Transcribe each entry shown below with no difference from the original.

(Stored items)
=== Section Start ===
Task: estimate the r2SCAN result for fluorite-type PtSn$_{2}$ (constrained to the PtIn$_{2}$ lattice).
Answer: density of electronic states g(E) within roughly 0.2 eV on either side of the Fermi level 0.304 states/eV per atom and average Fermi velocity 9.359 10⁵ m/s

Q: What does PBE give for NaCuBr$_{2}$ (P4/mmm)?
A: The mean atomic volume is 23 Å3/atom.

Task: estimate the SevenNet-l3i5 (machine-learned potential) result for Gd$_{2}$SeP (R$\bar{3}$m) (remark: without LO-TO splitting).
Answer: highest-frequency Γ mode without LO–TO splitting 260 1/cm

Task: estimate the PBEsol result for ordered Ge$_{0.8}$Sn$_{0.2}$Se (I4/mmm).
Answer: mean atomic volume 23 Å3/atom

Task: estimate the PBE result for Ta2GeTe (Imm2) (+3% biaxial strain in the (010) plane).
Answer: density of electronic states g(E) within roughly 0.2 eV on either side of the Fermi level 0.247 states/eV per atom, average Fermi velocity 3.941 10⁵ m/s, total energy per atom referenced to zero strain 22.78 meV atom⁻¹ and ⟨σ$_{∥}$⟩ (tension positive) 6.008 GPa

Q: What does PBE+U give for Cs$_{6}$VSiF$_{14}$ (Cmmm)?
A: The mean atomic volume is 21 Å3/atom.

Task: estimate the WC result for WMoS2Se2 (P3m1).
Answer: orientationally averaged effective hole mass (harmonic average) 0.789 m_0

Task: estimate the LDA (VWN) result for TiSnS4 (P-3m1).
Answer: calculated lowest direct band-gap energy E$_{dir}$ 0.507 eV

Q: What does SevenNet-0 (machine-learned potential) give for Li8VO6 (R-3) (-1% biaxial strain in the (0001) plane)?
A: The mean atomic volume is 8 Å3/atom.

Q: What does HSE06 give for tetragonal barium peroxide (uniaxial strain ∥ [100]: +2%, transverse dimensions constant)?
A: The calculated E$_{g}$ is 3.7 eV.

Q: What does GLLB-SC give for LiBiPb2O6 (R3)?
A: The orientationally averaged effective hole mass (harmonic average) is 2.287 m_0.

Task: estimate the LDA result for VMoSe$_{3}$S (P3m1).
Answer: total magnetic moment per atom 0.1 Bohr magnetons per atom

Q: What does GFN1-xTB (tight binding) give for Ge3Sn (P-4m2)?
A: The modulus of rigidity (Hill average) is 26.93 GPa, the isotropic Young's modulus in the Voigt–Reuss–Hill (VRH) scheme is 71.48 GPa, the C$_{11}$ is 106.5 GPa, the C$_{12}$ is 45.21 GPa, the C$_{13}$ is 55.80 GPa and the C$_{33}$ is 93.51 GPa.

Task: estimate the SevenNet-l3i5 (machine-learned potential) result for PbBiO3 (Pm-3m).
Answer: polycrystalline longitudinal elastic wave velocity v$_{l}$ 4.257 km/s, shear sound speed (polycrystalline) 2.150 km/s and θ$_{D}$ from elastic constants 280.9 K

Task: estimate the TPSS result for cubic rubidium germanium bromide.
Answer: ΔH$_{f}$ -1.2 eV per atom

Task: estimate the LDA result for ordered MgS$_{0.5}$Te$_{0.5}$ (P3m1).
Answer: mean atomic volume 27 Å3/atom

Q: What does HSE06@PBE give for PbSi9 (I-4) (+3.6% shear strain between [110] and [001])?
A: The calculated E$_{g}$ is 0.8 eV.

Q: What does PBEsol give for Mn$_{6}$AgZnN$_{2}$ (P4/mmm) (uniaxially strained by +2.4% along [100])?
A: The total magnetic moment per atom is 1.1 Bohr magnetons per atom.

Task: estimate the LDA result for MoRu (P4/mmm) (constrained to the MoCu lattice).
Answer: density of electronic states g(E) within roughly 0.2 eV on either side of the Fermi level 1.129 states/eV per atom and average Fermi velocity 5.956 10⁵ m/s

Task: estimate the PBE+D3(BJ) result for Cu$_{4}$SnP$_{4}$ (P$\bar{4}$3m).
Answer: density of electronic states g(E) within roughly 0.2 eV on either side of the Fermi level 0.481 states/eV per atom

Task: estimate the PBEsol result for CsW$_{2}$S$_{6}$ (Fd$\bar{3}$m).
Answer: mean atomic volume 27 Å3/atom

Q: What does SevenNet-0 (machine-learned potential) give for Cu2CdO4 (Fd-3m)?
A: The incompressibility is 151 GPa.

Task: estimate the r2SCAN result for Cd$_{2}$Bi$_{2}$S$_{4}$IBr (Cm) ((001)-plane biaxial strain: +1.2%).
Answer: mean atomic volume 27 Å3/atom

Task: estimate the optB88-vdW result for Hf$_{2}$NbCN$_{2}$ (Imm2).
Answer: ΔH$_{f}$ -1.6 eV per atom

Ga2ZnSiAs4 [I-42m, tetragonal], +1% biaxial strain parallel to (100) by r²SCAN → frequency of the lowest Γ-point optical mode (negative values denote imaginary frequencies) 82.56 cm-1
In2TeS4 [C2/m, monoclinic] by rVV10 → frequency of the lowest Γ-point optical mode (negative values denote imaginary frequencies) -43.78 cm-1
=== Section End ===
**Answer section**
Task: estimate the r2SCAN result for fluorite-type PtSn$_{2}$ (constrained to the PtIn$_{2}$ lattice).
Answer: density of electronic states g(E) within roughly 0.2 eV on either side of the Fermi level 0.304 states/eV per atom and average Fermi velocity 9.359 10⁵ m/s

Q: What does PBE give for NaCuBr$_{2}$ (P4/mmm)?
A: The mean atomic volume is 23 Å3/atom.

Task: estimate the SevenNet-l3i5 (machine-learned potential) result for Gd$_{2}$SeP (R$\bar{3}$m) (remark: without LO-TO splitting).
Answer: highest-frequency Γ mode without LO–TO splitting 260 1/cm

Task: estimate the PBEsol result for ordered Ge$_{0.8}$Sn$_{0.2}$Se (I4/mmm).
Answer: mean atomic volume 23 Å3/atom

Task: estimate the PBE result for Ta2GeTe (Imm2) (+3% biaxial strain in the (010) plane).
Answer: density of electronic states g(E) within roughly 0.2 eV on either side of the Fermi level 0.247 states/eV per atom, average Fermi velocity 3.941 10⁵ m/s, total energy per atom referenced to zero strain 22.78 meV atom⁻¹ and ⟨σ$_{∥}$⟩ (tension positive) 6.008 GPa

Q: What does PBE+U give for Cs$_{6}$VSiF$_{14}$ (Cmmm)?
A: The mean atomic volume is 21 Å3/atom.

Task: estimate the WC result for WMoS2Se2 (P3m1).
Answer: orientationally averaged effective hole mass (harmonic average) 0.789 m_0

Task: estimate the LDA (VWN) result for TiSnS4 (P-3m1).
Answer: calculated lowest direct band-gap energy E$_{dir}$ 0.507 eV

Q: What does SevenNet-0 (machine-learned potential) give for Li8VO6 (R-3) (-1% biaxial strain in the (0001) plane)?
A: The mean atomic volume is 8 Å3/atom.

Q: What does HSE06 give for tetragonal barium peroxide (uniaxial strain ∥ [100]: +2%, transverse dimensions constant)?
A: The calculated E$_{g}$ is 3.7 eV.

Q: What does GLLB-SC give for LiBiPb2O6 (R3)?
A: The orientationally averaged effective hole mass (harmonic average) is 2.287 m_0.

Task: estimate the LDA result for VMoSe$_{3}$S (P3m1).
Answer: total magnetic moment per atom 0.1 Bohr magnetons per atom

Q: What does GFN1-xTB (tight binding) give for Ge3Sn (P-4m2)?
A: The modulus of rigidity (Hill average) is 26.93 GPa, the isotropic Young's modulus in the Voigt–Reuss–Hill (VRH) scheme is 71.48 GPa, the C$_{11}$ is 106.5 GPa, the C$_{12}$ is 45.21 GPa, the C$_{13}$ is 55.80 GPa and the C$_{33}$ is 93.51 GPa.

Task: estimate the SevenNet-l3i5 (machine-learned potential) result for PbBiO3 (Pm-3m).
Answer: polycrystalline longitudinal elastic wave velocity v$_{l}$ 4.257 km/s, shear sound speed (polycrystalline) 2.150 km/s and θ$_{D}$ from elastic constants 280.9 K

Task: estimate the TPSS result for cubic rubidium germanium bromide.
Answer: ΔH$_{f}$ -1.2 eV per atom

Task: estimate the LDA result for ordered MgS$_{0.5}$Te$_{0.5}$ (P3m1).
Answer: mean atomic volume 27 Å3/atom

Q: What does HSE06@PBE give for PbSi9 (I-4) (+3.6% shear strain between [110] and [001])?
A: The calculated E$_{g}$ is 0.8 eV.

Q: What does PBEsol give for Mn$_{6}$AgZnN$_{2}$ (P4/mmm) (uniaxially strained by +2.4% along [100])?
A: The total magnetic moment per atom is 1.1 Bohr magnetons per atom.

Task: estimate the LDA result for MoRu (P4/mmm) (constrained to the MoCu lattice).
Answer: density of electronic states g(E) within roughly 0.2 eV on either side of the Fermi level 1.129 states/eV per atom and average Fermi velocity 5.956 10⁵ m/s

Task: estimate the PBE+D3(BJ) result for Cu$_{4}$SnP$_{4}$ (P$\bar{4}$3m).
Answer: density of electronic states g(E) within roughly 0.2 eV on either side of the Fermi level 0.481 states/eV per atom

Task: estimate the PBEsol result for CsW$_{2}$S$_{6}$ (Fd$\bar{3}$m).
Answer: mean atomic volume 27 Å3/atom

Q: What does SevenNet-0 (machine-learned potential) give for Cu2CdO4 (Fd-3m)?
A: The incompressibility is 151 GPa.

Task: estimate the r2SCAN result for Cd$_{2}$Bi$_{2}$S$_{4}$IBr (Cm) ((001)-plane biaxial strain: +1.2%).
Answer: mean atomic volume 27 Å3/atom

Task: estimate the optB88-vdW result for Hf$_{2}$NbCN$_{2}$ (Imm2).
Answer: ΔH$_{f}$ -1.6 eV per atom

Ga2ZnSiAs4 [I-42m, tetragonal], +1% biaxial strain parallel to (100) by r²SCAN → frequency of the lowest Γ-point optical mode (negative values denote imaginary frequencies) 82.56 cm-1
In2TeS4 [C2/m, monoclinic] by rVV10 → frequency of the lowest Γ-point optical mode (negative values denote imaginary frequencies) -43.78 cm-1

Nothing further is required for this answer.